**What the task requires:**
Retype, word for word, each line between the lines holding "Au -7.262 2.052 7.532" and "Au -4.357 2.054 10.375", inclusive, and leave the rest of the data alone.

[Saved entries]
○ ○ ○

Relaxed structures: Pnma HfSi(001) on Fm-3m Au(110)

4 cells of HfSi(001) on 9 of Au(110), with [100] along [1-11]; the film is strained by +3.9% and +0.4% in the plane and −0.9% along its normal. The learned potential PET-MAD placed the film on the substrate, for up to three pairs of terminations. DFT then relaxed up to 6 Å on each side of the interface, with the rest of the substrate held and the rest of the film rigid, and the same atoms of each slab alone.

The interface (72 Au, 40 Hf and 40 Si atoms), relaxed in r2SCAN+rVV10:
152
Lattice="-5.8147 4.1116 0 -8.722 -12.3348 0 0 0 38.4" pbc="T T F"
Au -10.17 -10.283 7.532
Au -13.077 -6.171 7.532
Au -10.17 -6.171 7.532
Au -7.262 -6.171 7.532
Au -10.17 -2.059 7.532
Au -7.262 -2.059 7.532
Au -4.355 -2.059 7.532
Au -7.262 2.052 7.532
Au -4.355 2.052 7.532
Au -11.625 -8.227 8.791
Au -8.717 -8.227 8.791
Au -11.625 -4.115 8.791
Au -8.717 -4.115 8.791
Au -5.81 -4.115 8.791
Au -8.717 -0.004 8.791
Au -5.81 -0.004 8.791
Au -2.903 -0.004 8.791
Au -5.81 4.108 8.791
Au -10.172 -10.28 10.375
Au -13.079 -6.169 10.375
Au -10.172 -6.169 10.375
Au -7.264 -6.169 10.375
Au -10.172 -2.057 10.375
Au -7.264 -2.057 10.375
Au -4.357 -2.057 10.375
Au -7.264 2.054 10.375
Au -4.357 2.054 10.375
Au -11.628 -8.223 11.789
Au -8.72 -8.223 11.789
Au -11.628 -4.111 11.789
Au -8.72 -4.111 11.789
Au -5.813 -4.111 11.789
Au -8.72 0.001 11.789
Au -5.813 0.001 11.789
Au -2.906 0.001 11.789
Au -5.813 4.112 11.789
Au -7.323 -10.313 13.095
Au -10.242 -6.166 13.17
Au -7.248 -2.025 13.175
Au -7.223 -6.076 13.284
Au -4.293 -6.068 13.307
Au -4.303 -2.045 13.305
Au -7.282 1.991 13.307
Au -4.346 1.963 13.315
Au -10.207 -10.36 13.387
Au -8.714 -8.1 14.514
Au -8.851 -4.089 14.605
Au -5.831 -8.017 14.676
Au -5.685 -4.105 14.675
Au -5.869 3.903 14.749
Au -11.686 -8.356 14.804
Au -5.842 -0.066 14.784
Au -2.876 -0.105 14.899
Au -2.844 -3.876 15.05
Au -7.419 -10.237 15.727
Au -10.239 -6.072 15.92
Au -7.387 -2.225 15.88
Au -4.437 1.872 16.19
Au -7.327 -5.365 16.585
Au -4.668 -2.094 16.604
Au -9.737 -8.713 16.949
Au -1.945 -1.645 17.015
Au -4.601 -4.97 17.125
Au -9.375 -11.439 17.207
Au -6.856 -8.007 17.257
Au -9.721 -3.663 17.543
Au -7.563 -0.34 17.738
Au -11.924 -7.045 17.915
Au -4.746 0.067 18.344
Au -11.728 -9.887 18.426
Au -6.889 -3.212 18.403
Au -9.129 -6.36 18.476
Si -9.202 -1.743 19.221
Hf -8.319 -9.446 19.314
Si -13.677 -8.033 19.317
Hf -6.105 -6.234 19.289
Si -11.403 -4.845 19.275
Hf -3.915 -3.095 19.257
Si -6.972 1.428 19.293
Hf -1.839 -0.111 19.389
Hf -9.068 -4.159 20.542
Si -10.68 -9.98 20.628
Hf -11.267 -7.288 20.622
Si -8.466 -6.948 20.65
Si -6.285 -3.815 20.616
Hf -6.895 -1.052 20.558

○ ○ ○

**Your solution:**
Au -7.262 2.052 7.532
Au -4.355 2.052 7.532
Au -11.625 -8.227 8.791
Au -8.717 -8.227 8.791
Au -11.625 -4.115 8.791
Au -8.717 -4.115 8.791
Au -5.81 -4.115 8.791
Au -8.717 -0.004 8.791
Au -5.81 -0.004 8.791
Au -2.903 -0.004 8.791
Au -5.81 4.108 8.791
Au -10.172 -10.28 10.375
Au -13.079 -6.169 10.375
Au -10.172 -6.169 10.375
Au -7.264 -6.169 10.375
Au -10.172 -2.057 10.375
Au -7.264 -2.057 10.375
Au -4.357 -2.057 10.375
Au -7.264 2.054 10.375
Au -4.357 2.054 10.375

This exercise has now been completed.